### Directions for this task:
Would you copy all lines in the data that contain the word "shows"?
---------- Task inputs
crystal & space group & case & method & c-axis lattice thermal conductivity at 300 K (BTE, PBEsol) [W/(m K)] \\
\hline
Cd2AsI & Pna21, orthorhombic & temperature: 300 & PBEsol & 0.52 \\
KNiIO6 & P312 & temperature: 300, grain: 50 & PBEsol & 1.26 \\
Calculated properties

Crystal	Symmetry	Theory	Result
L12 Pd3Au	No. 221	PBEsol	ρ 14.18 g/cm3; average nearest-neighbor distance 2.775 Å; length of lattice vector a 3.925 Å; average distance from the Pd site to its 12 nearest neighbors 2.775 Å
Ta2P	I4/mcm	r²SCAN	ρ 14.09 g/cm3; average nearest-neighbor distance 2.577 Å; length of lattice vector a 5.975 Å; length of lattice vector c 5.190 Å; average distance from the P site to its 10 nearest neighbors 2.581 Å
monoclinic Pb2HgS2Br2	No. 12	rev-vdW-DF2	ρ 6.583 g/cm3; average nearest-neighbor distance 2.764 Å; length of lattice vector a 14.16 Å; cell parameter along the b axis 4.256 Å; length of lattice vector c 8.686 Å; interaxial angle β in the conventional cell 126.1 degrees
orthorhombic intermetallic CaPtAl2	No. 63	PBEsol	ρ 6.183 g/cm3; average nearest-neighbor distance 2.625 Å; length of lattice vector a 4.181 Å; cell parameter along the b axis 10.31 Å; length of lattice vector c 7.205 Å; average distance from the Ca site to its 15 nearest neighbors 3.298 Å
Calculated properties

| Compound | Space group | Method | Imaginary part of the dielectric constant due to interband transitions at 0.5 eV | Imaginary part of the dielectric constant due to interband transitions at 0.75 eV | Imaginary part of the dielectric constant due to interband transitions at 1 eV | Imaginary part of the dielectric constant due to interband transitions at 1.25 eV | Imaginary part of the dielectric constant due to interband transitions at 1.5 eV | Imaginary part of the dielectric constant due to interband transitions at 2 eV |
|---|---|---|---|---|---|---|---|---|
| Ca2Pd3AgGe4 | P-4m2 | r²SCAN | 76 | 45 | 33 | 24 | 18 | 8.7 |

Calculated properties

MgP<sub>2</sub>O<sub>6</sub> (space group C2/c, No. 15)
functional: r2SCAN+U, scaled to measurement
Mn²⁺ emission energy (r2SCAN+U): 2.03 eV

β-MgCl<sub>2</sub>
functional: r2SCAN+U, scaled to measurement
Mn²⁺ emission energy (r2SCAN+U): 1.91 eV

Ca2PbAlF9 (space group P-1)
functional: r2SCAN+U, scaled to measurement
Mn²⁺ emission energy (r2SCAN+U): 2.38 eV

CaHf(BO<sub>3</sub>)<sub>2</sub> (space group R-3, No. 148)
functional: r2SCAN+U, scaled to measurement
Mn²⁺ emission energy (r2SCAN+U): 2.28 eV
At the r2SCAN level, Ti₃ON (No. 12) shows a K0 of 209 GPa.

According to r2SCAN, Ru2SiB2 (I4/mmm) has a K0 of 301 GPa.

According to r2SCAN+U, MnGe₂O₆ (No. 136) has a K0 of 251 GPa.

At the r2SCAN level, Lu₃SbO₇ (No. 63) shows a K0 of 175 GPa.

According to r2SCAN+rVV10, Y₃CaSe₄ (No. 139) has a K0 of 79 GPa.

According to r2SCAN, ScO₂ (No. 12) has a K0 of 191 GPa.

According to r2SCAN, NiLaSb (No. 194) has a K0 of 88 GPa.

According to r2SCAN+rVV10, ZnCdS₂ (No. 31) has a K0 of 71 GPa.

At the r2SCAN level, LaPd2In2 (P21/m) shows a K0 of 90 GPa.

According to r2SCAN+rVV10, In₂CdGeN₄ (No. 121) has a K0 of 154 GPa.

According to r2SCAN, Al₃ScN₄ (No. 31) has a K0 of 191 GPa.

At the r2SCAN+rVV10 level, SnZnTl₂S₄ (No. 121) shows a K0 of 36 GPa.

Simulation summary

orthorhombic Ba2Ge in No. 62, at T = 600 K; r2SCAN; lattice thermal conductivity along the a axis: 0.46 W/m·K; lattice thermal conductivity along the b axis: 0.46 W/m·K; lattice thermal conductivity along [001]: 0.48 W/m·K
Ruddlesden-Popper Zr3Ba4S10 in No. 139; r2SCAN+rVV10 (remark: without LO-TO splitting); highest-frequency Γ mode without LO–TO splitting: 407 cm⁻¹
indium β-alumina (Al11InO17), p-type transport; HSE06 + spin-orbit coupling; maximum S²σ/τ at room temperature: 9.8 ×10¹⁰ W/(m K² s); maximum S²σ/τ at 600 K: 13 ×10¹⁰ W/(m K² s); maximum S²σ/τ at 900 K: 13 ×10¹⁰ W/(m K² s)
orthorhombic Pr4O8PCl in No. 31; r2SCAN; optical permittivity ε_opt: 3.67; lattice contribution to the permittivity ε_latt: 13.6; index of refraction (n): 1.92; birefringence: 0.095; reflectance in the transparent region below the gap: 0.099; electronic polarizability α_e: 25.4 Å³ per formula unit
--------------------
### Output of the task:
At the r2SCAN level, Ti₃ON (No. 12) shows a K0 of 209 GPa.
At the r2SCAN level, Lu₃SbO₇ (No. 63) shows a K0 of 175 GPa.
At the r2SCAN level, LaPd2In2 (P21/m) shows a K0 of 90 GPa.
At the r2SCAN+rVV10 level, SnZnTl₂S₄ (No. 121) shows a K0 of 36 GPa.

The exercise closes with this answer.